_Assignment_
Reproduce the first line of the entries that follow and each later line, word for word, ending with the one containing "monolayer GaS on".

_Provided records_
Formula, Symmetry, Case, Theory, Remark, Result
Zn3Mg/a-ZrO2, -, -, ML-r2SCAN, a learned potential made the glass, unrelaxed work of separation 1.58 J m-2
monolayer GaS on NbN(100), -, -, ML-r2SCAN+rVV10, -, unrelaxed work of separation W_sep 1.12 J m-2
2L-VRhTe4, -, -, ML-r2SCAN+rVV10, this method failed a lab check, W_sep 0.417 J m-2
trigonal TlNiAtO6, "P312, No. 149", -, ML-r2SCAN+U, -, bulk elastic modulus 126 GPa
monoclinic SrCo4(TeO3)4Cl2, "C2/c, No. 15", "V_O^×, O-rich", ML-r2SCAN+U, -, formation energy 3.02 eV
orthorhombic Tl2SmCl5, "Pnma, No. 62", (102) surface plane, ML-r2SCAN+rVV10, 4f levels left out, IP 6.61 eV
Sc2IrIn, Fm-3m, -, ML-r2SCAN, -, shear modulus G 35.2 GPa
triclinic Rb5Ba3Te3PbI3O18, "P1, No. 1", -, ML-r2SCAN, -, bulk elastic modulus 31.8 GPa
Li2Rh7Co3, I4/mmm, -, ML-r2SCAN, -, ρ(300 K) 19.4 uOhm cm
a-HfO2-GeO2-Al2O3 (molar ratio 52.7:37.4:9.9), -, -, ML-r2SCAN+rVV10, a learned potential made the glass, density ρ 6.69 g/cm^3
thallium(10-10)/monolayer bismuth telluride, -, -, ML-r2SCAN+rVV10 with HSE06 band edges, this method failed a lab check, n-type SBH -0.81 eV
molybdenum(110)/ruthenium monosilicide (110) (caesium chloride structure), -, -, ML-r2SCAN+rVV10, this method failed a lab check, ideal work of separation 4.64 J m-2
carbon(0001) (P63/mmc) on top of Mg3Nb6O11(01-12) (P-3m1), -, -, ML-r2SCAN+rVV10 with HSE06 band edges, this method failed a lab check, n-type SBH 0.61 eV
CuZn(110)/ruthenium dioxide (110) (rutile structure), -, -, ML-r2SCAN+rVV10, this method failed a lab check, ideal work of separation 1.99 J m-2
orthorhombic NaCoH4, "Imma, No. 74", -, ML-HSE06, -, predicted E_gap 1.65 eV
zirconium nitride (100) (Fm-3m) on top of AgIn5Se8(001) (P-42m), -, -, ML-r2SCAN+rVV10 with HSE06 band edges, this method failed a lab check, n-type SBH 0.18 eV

_Written solution_
Formula, Symmetry, Case, Theory, Remark, Result
Zn3Mg/a-ZrO2, -, -, ML-r2SCAN, a learned potential made the glass, unrelaxed work of separation 1.58 J m-2
monolayer GaS on NbN(100), -, -, ML-r2SCAN+rVV10, -, unrelaxed work of separation W_sep 1.12 J m-2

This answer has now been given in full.